▶ **Try it**
Go over the data and copy out each line with "about" in it.
Segment Start: Supplied records
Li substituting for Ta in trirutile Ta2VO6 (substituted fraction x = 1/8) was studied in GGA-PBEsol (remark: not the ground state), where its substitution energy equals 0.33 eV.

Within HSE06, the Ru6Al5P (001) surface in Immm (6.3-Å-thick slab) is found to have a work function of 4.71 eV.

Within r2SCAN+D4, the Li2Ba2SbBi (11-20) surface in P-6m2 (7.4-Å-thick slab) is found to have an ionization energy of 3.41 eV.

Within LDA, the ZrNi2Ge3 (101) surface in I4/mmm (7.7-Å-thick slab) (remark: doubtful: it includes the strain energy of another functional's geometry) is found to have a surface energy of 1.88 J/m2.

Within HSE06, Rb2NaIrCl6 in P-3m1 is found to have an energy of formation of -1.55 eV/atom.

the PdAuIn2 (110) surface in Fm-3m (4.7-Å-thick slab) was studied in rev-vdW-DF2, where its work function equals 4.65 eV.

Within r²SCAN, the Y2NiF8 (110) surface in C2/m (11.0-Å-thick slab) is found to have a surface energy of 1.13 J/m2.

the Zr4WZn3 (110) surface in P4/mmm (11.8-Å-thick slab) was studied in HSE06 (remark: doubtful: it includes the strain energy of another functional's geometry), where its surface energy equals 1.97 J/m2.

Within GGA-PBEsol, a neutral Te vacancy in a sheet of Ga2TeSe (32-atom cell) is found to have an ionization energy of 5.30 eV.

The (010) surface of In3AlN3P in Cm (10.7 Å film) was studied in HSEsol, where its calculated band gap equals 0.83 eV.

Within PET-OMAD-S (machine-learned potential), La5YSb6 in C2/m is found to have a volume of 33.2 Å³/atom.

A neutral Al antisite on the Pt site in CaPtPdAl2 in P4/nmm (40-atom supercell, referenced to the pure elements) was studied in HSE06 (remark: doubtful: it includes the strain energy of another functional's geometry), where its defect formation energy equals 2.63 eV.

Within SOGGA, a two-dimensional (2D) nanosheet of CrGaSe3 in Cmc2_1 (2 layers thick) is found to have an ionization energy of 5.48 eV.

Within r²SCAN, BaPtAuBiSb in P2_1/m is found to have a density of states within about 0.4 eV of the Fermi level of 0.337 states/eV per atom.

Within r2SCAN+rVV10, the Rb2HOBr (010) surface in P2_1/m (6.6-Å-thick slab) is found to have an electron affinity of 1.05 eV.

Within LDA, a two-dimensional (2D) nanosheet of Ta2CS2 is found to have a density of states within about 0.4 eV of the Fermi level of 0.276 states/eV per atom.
Segment End: Supplied records
▶ **Result**
Within r²SCAN, BaPtAuBiSb in P2_1/m is found to have a density of states within about 0.4 eV of the Fermi level of 0.337 states/eV per atom.
Within LDA, a two-dimensional (2D) nanosheet of Ta2CS2 is found to have a density of states within about 0.4 eV of the Fermi level of 0.276 states/eV per atom.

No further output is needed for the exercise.